_What you should do_
Collect all lines from the listing that include the string "next".

[[ Supplied material, beginning ]]

Computed values

one-dimensional long-period superstructure PdCu3 (space group P4/mmm), (102) surface
functional: r2SCAN
surface energy: 1.88 J/m²

ZrNbSi (space group #62)
functional: r2SCAN
bulk modulus: 160 GPa

NaNb3O8 (space group Pmmn)
functional: r2SCAN
net moment: 0.00 μB per atom

PtCdSi (space group #62)
functional: r2SCAN
volume: 17.0 Å³ per atom

Ti5Si3B (space group #193)
functional: r2SCAN
density: 4.42 g/cm³
cohesive energy: 5.67 eV/atom
states at Fermi level: 0.704 per eV per atom

MgZr4N5 (space group #87), (001) surface
functional: r2SCAN
remark: on (001), O next to Zr, H to N
energy of H2O's fragments side by side in r2SCAN: -0.98 eV

CaNi2SiP (space group #129), (201) surface, non-spin-polarized
functional: r2SCAN
work function: 3.68 eV

tetragonal cadmium diphosphide, (001) surface
functional: r2SCAN
remark: on (001), C next to Cd, H to P
energy of CH4's fragments side by side in r2SCAN: 1.14 eV

SiAs4Se8 (space group #216)
functional: HSE06+D3
volume: 23.9 Å³ per atom

TaTe3 (space group #63)
functional: r2SCAN+rVV10
exfoliation energy: 28.1 meV/Å²
exfoliation energy without the dispersion term: 9.35 meV/Å²

Ti4SiN3 (space group #194)
functional: r2SCAN+rVV10
bulk modulus: 236 GPa

Y4Mg3In (space group Im-3m)
functional: r2SCAN
net moment: 0.00 μB per atom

First-principles data

Crystal  Symmetry  Functional  Electrons per atom (filled shells, Br 4p)  Band centre from the valence band top (filled shells, Br 4p) [eV]
monoclinic CsTl2NbBr8  #10  r2SCAN+rVV10  5.3  -2.34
Calculated properties

orthorhombic ThTe2S [No. 63] by r²SCAN+rVV10 → intermediate principal plasma energy normalized to the largest 1, α_sol (flat surface) 44 %, daylight transmittance at a film thickness of 10 nm 53 %, plasmonic FOM (−Re ε/Im ε) at 633 nm 0.14, reflectance R at λ = 633 nm 50 %, reflectance contrast between polarisations at 633 nm 32 points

Computed values

Cs$_2$TlCrI$_6$ (Fm$\bar{3}$m); hybrid DFT (HSE06); computed VBM–CBM gap: 1.88 eV
PdTcBr$_6$ (C2/m); r²SCAN+rVV10; computed VBM–CBM gap: 0.74 eV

Y6SnS4 (space group Cmcm) by r²SCAN -> total magnetic moment per atom 0.00 μB/atom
At the LDA level, rock-salt CdTe (space group Fm-3m, No. 225) (+0.8% [001] uniaxial strain) shows a density of states within about 0.2 eV of the Fermi energy of 0.508 states/eV per atom and an avg. Fermi velocity v_F of 5.685 10⁵ m/s. According to PBEsol, tetragonal NaFeP (space group P4/nmm, No. 129) has a density of states within about 0.2 eV of the Fermi energy of 0.419 states/eV per atom, a Hill shear modulus of 42.54 GPa, an E_Hill of 102.1 GPa, a C11 of 160.2 GPa, a C12 of 54.75 GPa and a C13 of 29.40 GPa. According to PBEsol, hexagonal Mg7Ga (space group P-6m2, No. 187) has a density of states within about 0.2 eV of the Fermi energy of 0.414 states/eV per atom, a Hill shear modulus of 16.47 GPa, an E_Hill of 43.49 GPa, a C11 of 59.52 GPa, a C12 of 27.48 GPa and a C13 of 31.98 GPa. According to PBEsol, orthorhombic ZrTa2NiSi4 (space group Pmm2, No. 25) (at 3 gigapascals) (remark: doubtful) has a density of states within about 0.2 eV of the Fermi energy of 0.365 states/eV per atom. According to PBEsol, monoclinic Sc2PdSi2 (space group C2/m, No. 12) (+1.2% [001] uniaxial strain) (remark: doubtful: the average over energy may be far from the value at the Fermi level itself, and can even change the other way) has a density of states within about 0.2 eV of the Fermi energy of 0.716 states/eV per atom. According to PBEsol+SOC, orthorhombic VPd5 (space group Cmmm, No. 65) ((100) in-plane biaxial strain of -2.4%) has a density of states within about 0.2 eV of the Fermi energy of 1.015 states/eV per atom, a largest on-site spin moment of 0.690 Bohr magnetons and a max. abs. orbital moment on a single atom of 0.010 Bohr magnetons. According to SG4, tetragonal Mo2P (space group I4/mcm, No. 140) (keeping the Mo2B lattice) has a density of states within about 0.2 eV of the Fermi energy of 0.590 states/eV per atom. According to HISS, orthorhombic VPdCoNi (space group Pmmm, No. 47) has a density of states within about 0.2 eV of the Fermi energy of 0.338 states/eV per atom and an avg. Fermi velocity v_F of 4.255 10⁵ m/s. At the PBEsol level, orthorhombic Ti2NbN3 (space group Immm, No. 71) shows a density of states within about 0.2 eV of the Fermi energy of 0.420 states/eV per atom. According to PBEsol, hexagonal Cu3Sn (space group P6_3/mmc, No. 194) (remark: doubtful) has a density of states within about 0.2 eV of the Fermi energy of 0.288 states/eV per atom. At the HSE06 level, hexagonal LuAu2 (space group P6/mmm, No. 191) shows a density of states within about 0.2 eV of the Fermi energy of 0.513 states/eV per atom and an avg. Fermi velocity v_F of 6.873 10⁵ m/s. At the r2SCAN+rVV10 level, Mg4Au3Pb (space group R-3m) shows a density of states within about 0.2 eV of the Fermi energy of 0.306 states/eV per atom. According to LDA, Pd8Al (space group C2/m) (on the lattice of Au8Al) (remark: doubtful) has a density of states within about 0.2 eV of the Fermi energy of 1.316 states/eV per atom. According to r2SCAN, orthorhombic HfWV2Si4 (space group Pmm2, No. 25) has a density of states within about 0.2 eV of the Fermi energy of 0.550 states/eV per atom, a Hill shear modulus of 65.81 GPa, an E_Hill of 175.1 GPa, a VRH Poisson's ratio of 0.331, a v_L (polycrystal) of 5.633 km/s and a polycrystalline transverse sound velocity of 2.834 km/s. At the r2SCAN level, orthorhombic V5Co (space group Cmmm, No. 65) ((001) in-plane biaxial strain of +1.5%, no out-of-plane cell relaxation) shows a density of states within about 0.2 eV of the Fermi energy of 0.916 states/eV per atom, an elastic strain energy of 7.554 meV/atom and an avg. in-plane stress (+ = tension) of 6.405 GPa. At the LDA level, tetragonal Pt4Au3Sn (space group I4/mmm, No. 139) (keeping the Pt4Cu3Sn lattice) shows a density of states within about 0.2 eV of the Fermi energy of 0.320 states/eV per atom.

[[ Supplied material, end ]]

_Expected answer_
remark: on (001), O next to Zr, H to N
remark: on (001), C next to Cd, H to P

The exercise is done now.